The task — Start at the line with "(PBEsol) | 0.89 |" in the records below, stop at the line with "A: The valence-band", and return every line in that span exactly, the two end lines included.

Stored data entries —
────────────────────
Estimates, from a fitted model

Table. ML-estimated band gap energy [electron-volts].
Au3Cl15IrK2 1.48
Na4.7K0.3HfAs3 1.23
Bi1.9Tm0.1Se3 0.46
Ag2CuO2 1.03
AsK2RbS4 3.04
Mg2P2Sr 2.09
GaAs0.85Bi0.15 0.60
SrTa1.4Nb0.6V2O11 2.30
Mg3Sb1.17Bi0.83 0.25
Cl3KO13V2 2.83
Li2SiWO6 4.15
Ca0.9Zn0.1La2S4 2.74
K6Ta1.36Hf2.64S25 2.16
Al0.61In1.39O3 3.73
hexagonal La0.8Pr0.2Br3 (P6_3/m) 5.18
In0.23Ga1.77O3 4.58
HgSe4Y2 1.30
AgCs2O4V 2.86
NiO3Sb 2.40
KTmW2Se2S4 1.13
Sb40H24S2 1.05
cubic Ge0.13Pb0.87Se (Fm-3m) 0.21
CuO3Sn 2.73
Ba2As1.2Pr0.8Se5 1.71
Ba3In1.4Pr0.6P4O16 4.50
Zn0.55S0.76Ga0.24P0.45 2.02
O12PdSb4Se4 2.32
Ba0.75Pb0.25Se 1.85
AuFeNa4O5 1.80
FeLi2S4Si 2.24
Ga2Rb2S5 3.04
RbEuSiS4 1.77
| Compound | Space group | Functional | Remark | Highest phonon wavenumber at q = 0 (without LO–TO splitting) [cm^-1] |
|---|---|---|---|---|
| TaFe2SbO6 | R3 | ML-r2SCAN+U | without LO-TO splitting | 765 |
| cubic intermetallic ScAg2Al | #225 | ML-r2SCAN meta-GGA | without LO-TO splitting | 248 |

ML estimates (not calculations).

Zr6N5 (space group R-3m, no. 166), (11-20)-oriented surface / ML-DFT (r2SCAN) / work function 2.9 eV
Mg2GaAgSnPt (space group P4/nmm, no. 129) / ML-r2SCAN, quasi-harmonic to first order / r2SCAN-calculated average linear thermal expansivity at T = 300 K 16 ppm/°C
silicon tantalum oxynitride glass (Si0.58Ta0.42O1.719N0.327) / ML-DFT (r2SCAN) (remark: a learned potential made the glass) / ΔE_f -2.6 eV per atom
CdGeN2 (space group I-42d), interstitial Ge, in the growth that favours it most / ML-r2SCAN with HSE06 band edges (remark: further charges may be stable) / midgap formation energy 3.8 eV
PdGa5 in contact with Ge(001) / ML-r2SCAN with HSE06 band edges (remark: this method failed a lab check) / electron Schottky barrier 0.7 eV
Pb(111) on CoSi2(110) (fluorite type) / ML-r2SCAN+rVV10 (remark: this method failed a lab check) / work of interfacial separation per unit area 1.6 J/m2
amorphous Ga24Te57S19 / ML-r2SCAN+rVV10 (remark: a learned potential made the glass) / ρ 5.0 g/cc
MnPd7 (space group Fm-3m, no. 225), (111)-oriented surface / ML-RPBE / E_ad of O using RPBE 1.0 eV
TiW3Si2 (space group Fmm2) / ML-DFT (r2SCAN) (remark: without LO-TO splitting) / highest phonon wavenumber at q = 0 (without LO–TO splitting) 455 cm⁻¹
KPrS2(10-14) (R-3m)/BaSe3(100) (P-42_1m) interface / ML-r2SCAN+rVV10 with HSE06 band edges (remark: 4f levels left out) / valence band discontinuity ΔE_v (positive if higher in KPrS2) -0.4 eV
Rb3NaSrCl6 (space group R-3c, no. 167), at 300 K / ML-r2SCAN+U+rVV10 / isotopically pure κ_ph 0.7 W m⁻¹ K⁻¹
SiGa7 (space group R-3m, no. 166) / ML-DFT (r2SCAN) / intraband plasma frequency 8.8 eV
YPt3 in contact with SiGe(110) / ML-DFT (r2SCAN) / energy per unit interface area -0.3 J/m2
SrCoRhO4 (space group Pnma, no. 62) / ML-DFT (r2SCAN) / hole mass 5 m0
ZnGeN2 (space group Pna21), (101) surface, from the bulk band edges / ML-hybrid DFT (HSE06) / ionization potential (IP) 6.7 eV
SrAgSnAs2Pd3 (space group P2/m, no. 10) / ML-DFT (r2SCAN) / E_form -0.6 eV per atom
ordered Ga0.2Al0.8P (space group Cmc2_1, no. 36), (110)-oriented surface, from the bulk band edges / ML-DFT (r2SCAN) / ionization potential (IP) 5.8 eV
Y18Ho6MoW3O48 (space group R-3), at 300 K / ML-DFT (r2SCAN) / isotopically pure κ_ph 3 W m⁻¹ K⁻¹
PtAl2 in contact with AlGaN2(0001) / ML-DFT (r2SCAN) / energy per unit interface area 1.2 J/m2
HoH2 (space group I4/mmm, no. 139), (213)-oriented surface / ML-DFT (r2SCAN) / surface formation energy 1.2 J/m2
TiAl(101) on Mo-ended MoC(0001) (tungsten carbide structure) / ML-r2SCAN+rVV10 (remark: this method failed a lab check) / work of interfacial separation per unit area 4.4 J/m2
Na3CeSb2 (space group P-3m1, no. 164) / ML-DFT (r2SCAN) / estimated band gap E_g 0.7 eV
monolayer α-In2Se3 (tetrahedral In down) on TiN(100) / ML-r2SCAN+rVV10 with HSE06 band edges (remark: this method failed a lab check) / electron Schottky barrier -0.1 eV
KCuP2S6 (space group R3, no. 146) / ML-DFT (r2SCAN) / E_form -0.5 eV per atom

Crystal, Symmetry, Theory, Incompressibility [GPa]
Y6CrGe2S14, #35, ML-r2SCAN, 70
Bi7ThRu8O24, #6, ML-r2SCAN, 163
Mg4CdPd2, #12, ML-r2SCAN, 68
MoRh5, Cmmm, ML-r2SCAN, 289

Estimates, from a fitted model

Columns: ML-estimated band gap energy [electron-volts]; ML-estimated polycrystalline Young's modulus [GPa]; ML-estimated dielectric constant ε_∞; ML-estimated enthalpy of formation [eV/atom]
Ru2Ta2O7: 0.97, 255, 8.0, -2.18
Zn5Mg3Te5S3: 2.74, 55, 5.8, -0.94
Br0.06Cl0.94KO3: 7.47, 21.5, 2.33, -0.83
HoSc0.95In0.05O3: 5.82, 227, 4.14, -3.89
Si0.97Hf0.03O2: 8.18, 98, 2.35, -3.17
NaLa0.6Al0.4SiSe4: 2.80, 38.0, 5.4, -1.23
K0.2Li2Rb0.8SbS3: 2.61, 28.9, 4.43, -1.10
SrZrP2Se8: 1.66, 35.1, 6.5, -0.88
FeBi0.85Sb0.15Se3O9: 2.51, 60, 4.36, -1.14
Bi6Cu3S10O: 0.68, 53, 13.0, -0.42
Mg3Cd3In2EuSe10: 2.26, 43.8, 5.7, -1.09
Al0.01Ge0.99Se: 1.18, 45.0, 14.0, -0.29
Ag0.2Li2.8DySb2 [#164]: 0.59, 78, 11.4, -0.86
La1.9B0.1S2O: 2.79, 95, 5.8, -2.91
Hg3Rb2Te4: 1.59, 25.4, 7.3, -0.57
Cd3Ni9Te5WO28: 2.85, 175, 4.41, -1.36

Estimates, from a fitted model

ML-estimated mean atomic volume [Å³]
Si₈H₁₀BrN₃O: 15.13
ZnNaN: 12.94
Rb4Ag6S5: 25.9
Tl2CoI3: 34.3
Pd₃Ag₂Se₄: 19.64
Bi₂MgCa₃O: 24.8
silver indium molybdate: 13.01
Rh₂Mg₂La: 20.3
MgSiNi2: 12.10
Ce₅KCl₁₀O₂: 25.0
AsH₇C₃SN₂O₄: 10.47
Pr₂Ge₂S₂O₃: 18.40
C2/m Ni3Bi2Te2: 21.3
CdO₀.₉₆Cl₀.₀₄: 13.35
MnGeC₅Br₃O₅: 21.6
SrGe3Cu: 20.0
Approximate values from a learned model for materials that may not exist (not first-principles results).

| compound | space group | case | functional | specific surface energy [J/m²] |
|---|---|---|---|---|
| monoclinic Ag₂Sn₂Se₃ | P2₁/c, monoclinic | (110) slab | ML-r2SCAN+rVV10 | 0.38 |
| Cs3NpO2Cl4 | C2/c | (011) surface | ML-r2SCAN+rVV10 | 0.24 |
| orthorhombic PtRuAs₈F₂₄ | Cmm2, orthorhombic | (011) slab | ML-r2SCAN+rVV10 | 0.16 |
| FeSnSb | P4/mbm | (201) surface | ML-DFT (PBEsol) | 0.89 |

A fitted model's guesses for known or invented materials

Ho₂Ni₂In (space group Cmmm) by ML-r2SCAN+rVV10 => shear modulus of elasticity 41.8 GPa
SrNdGaGeO₆ (space group P1̄) by ML-r2SCAN+rVV10 => shear modulus of elasticity 98 GPa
Learned estimates of DFT results (not calculations)

Compound  Symmetry  Method  Remark  Result
Rb2ZrP2S6  P21  ML-r²SCAN+SOC  -  r2SCAN-calculated gap including spin-orbit effects 2.07 eV
Mg3Sc4AlPd3Rh  Pmm2  ML-r2SCAN  -  550 nm reflectance 51.6 %
Sr2PdCu intermetallic  P4/mmm, #123  ML-r2SCAN  -  Debye temperature 211 K
CoAl(110) on Sr-ended SrMoO3(001) (cubic perovskite structure)  -  ML-r²SCAN+rVV10  this method failed a lab check  Young contact angle θY 121 degrees
Ca4MgSe5 (calcium magnesium selenide)  P-3m1, #164  ML-r²SCAN+rVV10  -  V/N 24.7 Å^3/atom
Ti4Mn7Si6 (titanium manganese silicide)  Im-3m, #229  ML-r2SCAN  -  saturation magnetic polarisation Js 0.306 T
TiCoNiRh intermetallic  Pmmm, #47  ML-r2SCAN  -  C11 280 GPa
Mg3In4Bi  P42mc  ML-r2SCAN  -  cohesive energy (E_coh) 2.19 eV/atom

Q: What does ML-r²SCAN+rVV10 with HSE06 band edges give for a film of orthorhombic Ni2Ge (001) on cubic SrO (100), fit 2 (remark: this method failed a lab check)?
A: The n-type Schottky barrier height is 1.82 eV.

Q: What does ML-HSE06+SOC give for the GaAs/CdMgS (81.25% Cd) interface, pseudomorphic on InP(001) (remark: this method failed a lab check)?
A: The valence-band offset (GaAs minus Cd0.8125Mg0.1875S) is 1.65 eV.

Surrogate-model predictions for possibly hypothetical materials (not calculations)

Calculations on α-Rb₂C₂O₄ with ML-HSE06 hybrid DFT yield an ε_inf of 2.3.
Calculations on lanthanum substituting for aluminum in Mg₃InAlSe₆ (space group R3, No. 146) (under the most favorable growth conditions for the defect) with ML-r2SCAN with HSE06 band edges (remark: further charges may be stable) yield a formation energy (EF = Eg/2) of 1.4 eV.
Calculations on a film of Sn(100) on 4H-structured SiC(11−20) with ML-r2SCAN+rVV10 with HSE06 band edges yield an n-type Schottky barrier of 1.5 eV.
Calculations on the (11-1) facet of La₅Al₃Zn₂Rh₆ (space group Cm, No. 8) with ML-r2SCAN meta-GGA yield a WF of 2.9 eV.
Calculations on the GaBO₃(10-11)/ZnSb₂O₆(100) interface with ML-r2SCAN+rVV10 with HSE06 band edges yield a valence band offset Ev(GaBO₃) − Ev(ZnSb₂O₆) of 0.2 eV.
With ML-r2SCAN meta-GGA, we obtain for Zn₃(AsO₄)₂ (space group P2₁/m, No. 11) a r2SCAN-calculated ε_inf of 3.3.
With ML-r2SCAN meta-GGA, we obtain for Ta₂Bi₃PdW₂ (space group P3m1, No. 156) an estimated E_gap of 0.0 eV.
With ML-HSE06 hybrid DFT, we obtain for ZnAgTiTaO₆ (space group F-43m, No. 216) (remark: without LO-TO splitting) a highest Γ-point phonon frequency of 877 cm-1.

Q: What does ML-DFT-r2SCAN give for orthorhombic InLaOTe2 in Aem2?
A: The electron effective mass is 0.39 m_e.

Q: What does an ML model of the study of adsorption in HSE06+D4 (starting from r²SCAN's structures) give for the (112) surface of CuTcO4 in Cmcm?
A: The adsorption energy of CO by HSE06+D4 is -0.70 eV.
────────────────────
Task response —
| FeSnSb | P4/mbm | (201) surface | ML-DFT (PBEsol) | 0.89 |

A fitted model's guesses for known or invented materials

Ho₂Ni₂In (space group Cmmm) by ML-r2SCAN+rVV10 => shear modulus of elasticity 41.8 GPa
SrNdGaGeO₆ (space group P1̄) by ML-r2SCAN+rVV10 => shear modulus of elasticity 98 GPa
Learned estimates of DFT results (not calculations)

Compound  Symmetry  Method  Remark  Result
Rb2ZrP2S6  P21  ML-r²SCAN+SOC  -  r2SCAN-calculated gap including spin-orbit effects 2.07 eV
Mg3Sc4AlPd3Rh  Pmm2  ML-r2SCAN  -  550 nm reflectance 51.6 %
Sr2PdCu intermetallic  P4/mmm, #123  ML-r2SCAN  -  Debye temperature 211 K
CoAl(110) on Sr-ended SrMoO3(001) (cubic perovskite structure)  -  ML-r²SCAN+rVV10  this method failed a lab check  Young contact angle θY 121 degrees
Ca4MgSe5 (calcium magnesium selenide)  P-3m1, #164  ML-r²SCAN+rVV10  -  V/N 24.7 Å^3/atom
Ti4Mn7Si6 (titanium manganese silicide)  Im-3m, #229  ML-r2SCAN  -  saturation magnetic polarisation Js 0.306 T
TiCoNiRh intermetallic  Pmmm, #47  ML-r2SCAN  -  C11 280 GPa
Mg3In4Bi  P42mc  ML-r2SCAN  -  cohesive energy (E_coh) 2.19 eV/atom

Q: What does ML-r²SCAN+rVV10 with HSE06 band edges give for a film of orthorhombic Ni2Ge (001) on cubic SrO (100), fit 2 (remark: this method failed a lab check)?
A: The n-type Schottky barrier height is 1.82 eV.

Q: What does ML-HSE06+SOC give for the GaAs/CdMgS (81.25% Cd) interface, pseudomorphic on InP(001) (remark: this method failed a lab check)?
A: The valence-band offset (GaAs minus Cd0.8125Mg0.1875S) is 1.65 eV.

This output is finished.